- [Task to complete]: All entries must be given again exactly as written.

Dataset excerpts:

++++++++++

With r²SCAN+rVV10, we obtain for the reaction O-H* + InCp → O-In* + CpH (InCp = (cyclopentadienyl)indium) on a-SiO2 (4.1 OH/nm²) (1.45 nm² supercell) (remark: this method missed its lab check on barriers; one patch of a glass that a learned potential made; the adsorbed and transition states count from slightly different forms of the surface; the slab has a lower form) an activation barrier from the adsorbed state of 0.84 eV.

Calculations on the reaction B(CH3)3(g) → B(CH3)2* + CH3* (dissociative adsorption) at two neighbouring rebonded atoms at a step's foot (bare Si and bare Si) on otherwise H-covered Si(001)-2×1 with rebonded SB steps (4.73 nm² cell) with rev-vdW-DF2//r²SCAN+rVV10 (remark: r2SCAN+rVV10 missed its lab check on barriers) yield an activation energy from the adsorbed state of 0.27 eV, a ΔE_TS with reactants at infinite separation as reference of -0.57 eV and a reverse activation energy of 1.74 eV.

DFT results

Within PET-MAD-S 1.6 (machine-learned potential), Zr3Ta2Al in Cmmm, No. 65 (remark: doubtful: the cell and its end members may not have kept one structure) is found to have an excess enthalpy over a mechanical mixture of Cmmm Ta5Al and Cmmm Zr5Al of 95.04 meV per atom.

{"compound": "tetragonal Fe₄AsP", "space_group": "P4mm, tetragonal", "system": "-2.4% biaxial strain in the (001) plane", "method": "PBEsol", "relative change in the (001) interplanar spacing [%]": 2.184}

Simulation summary

[PET-OMat-S (machine-learned potential)] Ba2IrO6 (Fm-3m), +1.5% (110) biaxial strain: volume = 16.1 Å³/atom
[HSE06] Hf4TiMo (Amm2), pressure: 2 GPa: volume = 20.2 Å³/atom
[r2SCAN] In4Si3GeO14 (R-3m): energy of formation = -2.30 eV/atom
[PBEsol] K2H4CoTe2O10 (P-1): energy of formation = -1.16 eV/atom
[GLLB-SC] Zn3SSeTe (Imm2), +1.5% uniaxial strain along [010]: computed band gap = 1.90 eV
[r2SCAN] Bi2RuAlO6 (R-3), +1% (0001) biaxial strain: computed band gap = 0.00 eV
[rSCAN] L12 VPd3, -0.5% (001) biaxial strain (remark: doubtful: the cells may be in different spin or electronic states, so their differences needn't come from the stated change): density of states within about 0.2 eV of the Fermi level = 0.902 states/eV per atom, mean Fermi velocity = 2.818 10⁵ m/s, spin polarisation near the Fermi level = 65.11 %, largest spin moment on one atom = 1.683 μB
[evGW@r2SCAN] LiAs3O8 (C2/m), +3% (001) biaxial strain: computed band gap = 4.41 eV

intermetallic Ru₃Al₂Co₇ (No. 156)
functional: PBEsol+DMFT
max. long-lived d moment (PM state): 0.819 μB
largest unscreened (instantaneous) d-shell local moment: 1.638 μB
quasi-particle mass in units of the bare band mass: 1.863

++++++++++

- [Exercise response]:
With r²SCAN+rVV10, we obtain for the reaction O-H* + InCp → O-In* + CpH (InCp = (cyclopentadienyl)indium) on a-SiO2 (4.1 OH/nm²) (1.45 nm² supercell) (remark: this method missed its lab check on barriers; one patch of a glass that a learned potential made; the adsorbed and transition states count from slightly different forms of the surface; the slab has a lower form) an activation barrier from the adsorbed state of 0.84 eV.

Calculations on the reaction B(CH3)3(g) → B(CH3)2* + CH3* (dissociative adsorption) at two neighbouring rebonded atoms at a step's foot (bare Si and bare Si) on otherwise H-covered Si(001)-2×1 with rebonded SB steps (4.73 nm² cell) with rev-vdW-DF2//r²SCAN+rVV10 (remark: r2SCAN+rVV10 missed its lab check on barriers) yield an activation energy from the adsorbed state of 0.27 eV, a ΔE_TS with reactants at infinite separation as reference of -0.57 eV and a reverse activation energy of 1.74 eV.

DFT results

Within PET-MAD-S 1.6 (machine-learned potential), Zr3Ta2Al in Cmmm, No. 65 (remark: doubtful: the cell and its end members may not have kept one structure) is found to have an excess enthalpy over a mechanical mixture of Cmmm Ta5Al and Cmmm Zr5Al of 95.04 meV per atom.

{"compound": "tetragonal Fe₄AsP", "space_group": "P4mm, tetragonal", "system": "-2.4% biaxial strain in the (001) plane", "method": "PBEsol", "relative change in the (001) interplanar spacing [%]": 2.184}

Simulation summary

[PET-OMat-S (machine-learned potential)] Ba2IrO6 (Fm-3m), +1.5% (110) biaxial strain: volume = 16.1 Å³/atom
[HSE06] Hf4TiMo (Amm2), pressure: 2 GPa: volume = 20.2 Å³/atom
[r2SCAN] In4Si3GeO14 (R-3m): energy of formation = -2.30 eV/atom
[PBEsol] K2H4CoTe2O10 (P-1): energy of formation = -1.16 eV/atom
[GLLB-SC] Zn3SSeTe (Imm2), +1.5% uniaxial strain along [010]: computed band gap = 1.90 eV
[r2SCAN] Bi2RuAlO6 (R-3), +1% (0001) biaxial strain: computed band gap = 0.00 eV
[rSCAN] L12 VPd3, -0.5% (001) biaxial strain (remark: doubtful: the cells may be in different spin or electronic states, so their differences needn't come from the stated change): density of states within about 0.2 eV of the Fermi level = 0.902 states/eV per atom, mean Fermi velocity = 2.818 10⁵ m/s, spin polarisation near the Fermi level = 65.11 %, largest spin moment on one atom = 1.683 μB
[evGW@r2SCAN] LiAs3O8 (C2/m), +3% (001) biaxial strain: computed band gap = 4.41 eV

intermetallic Ru₃Al₂Co₇ (No. 156)
functional: PBEsol+DMFT
max. long-lived d moment (PM state): 0.819 μB
largest unscreened (instantaneous) d-shell local moment: 1.638 μB
quasi-particle mass in units of the bare band mass: 1.863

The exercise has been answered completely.